*PROMPT*
Would you restate all the data that follows, word for word?
--- LISTED ENTRIES ---
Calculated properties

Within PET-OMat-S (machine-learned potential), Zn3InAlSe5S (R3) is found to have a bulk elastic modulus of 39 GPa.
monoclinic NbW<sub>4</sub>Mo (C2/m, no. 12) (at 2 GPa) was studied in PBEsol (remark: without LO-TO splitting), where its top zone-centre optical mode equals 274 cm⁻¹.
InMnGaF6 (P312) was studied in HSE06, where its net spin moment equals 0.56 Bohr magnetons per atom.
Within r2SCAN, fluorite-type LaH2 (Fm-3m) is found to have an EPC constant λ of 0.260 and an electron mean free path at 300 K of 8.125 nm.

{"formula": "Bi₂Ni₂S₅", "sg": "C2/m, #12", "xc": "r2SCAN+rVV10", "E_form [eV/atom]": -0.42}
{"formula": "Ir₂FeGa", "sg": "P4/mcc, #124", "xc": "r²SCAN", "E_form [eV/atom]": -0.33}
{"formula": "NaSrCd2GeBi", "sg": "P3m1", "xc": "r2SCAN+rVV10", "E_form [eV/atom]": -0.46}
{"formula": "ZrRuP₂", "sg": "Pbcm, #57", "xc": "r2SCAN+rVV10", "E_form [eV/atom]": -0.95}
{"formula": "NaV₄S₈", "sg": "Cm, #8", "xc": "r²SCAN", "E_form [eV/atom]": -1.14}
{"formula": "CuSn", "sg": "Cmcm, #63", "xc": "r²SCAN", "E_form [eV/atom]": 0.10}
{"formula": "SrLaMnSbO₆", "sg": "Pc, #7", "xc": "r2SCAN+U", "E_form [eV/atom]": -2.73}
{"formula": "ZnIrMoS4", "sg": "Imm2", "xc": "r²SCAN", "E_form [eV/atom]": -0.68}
---
*SOLVED EXERCISE*
Calculated properties

Within PET-OMat-S (machine-learned potential), Zn3InAlSe5S (R3) is found to have a bulk elastic modulus of 39 GPa.
monoclinic NbW<sub>4</sub>Mo (C2/m, no. 12) (at 2 GPa) was studied in PBEsol (remark: without LO-TO splitting), where its top zone-centre optical mode equals 274 cm⁻¹.
InMnGaF6 (P312) was studied in HSE06, where its net spin moment equals 0.56 Bohr magnetons per atom.
Within r2SCAN, fluorite-type LaH2 (Fm-3m) is found to have an EPC constant λ of 0.260 and an electron mean free path at 300 K of 8.125 nm.

{"formula": "Bi₂Ni₂S₅", "sg": "C2/m, #12", "xc": "r2SCAN+rVV10", "E_form [eV/atom]": -0.42}
{"formula": "Ir₂FeGa", "sg": "P4/mcc, #124", "xc": "r²SCAN", "E_form [eV/atom]": -0.33}
{"formula": "NaSrCd2GeBi", "sg": "P3m1", "xc": "r2SCAN+rVV10", "E_form [eV/atom]": -0.46}
{"formula": "ZrRuP₂", "sg": "Pbcm, #57", "xc": "r2SCAN+rVV10", "E_form [eV/atom]": -0.95}
{"formula": "NaV₄S₈", "sg": "Cm, #8", "xc": "r²SCAN", "E_form [eV/atom]": -1.14}
{"formula": "CuSn", "sg": "Cmcm, #63", "xc": "r²SCAN", "E_form [eV/atom]": 0.10}
{"formula": "SrLaMnSbO₆", "sg": "Pc, #7", "xc": "r2SCAN+U", "E_form [eV/atom]": -2.73}
{"formula": "ZnIrMoS4", "sg": "Imm2", "xc": "r²SCAN", "E_form [eV/atom]": -0.68}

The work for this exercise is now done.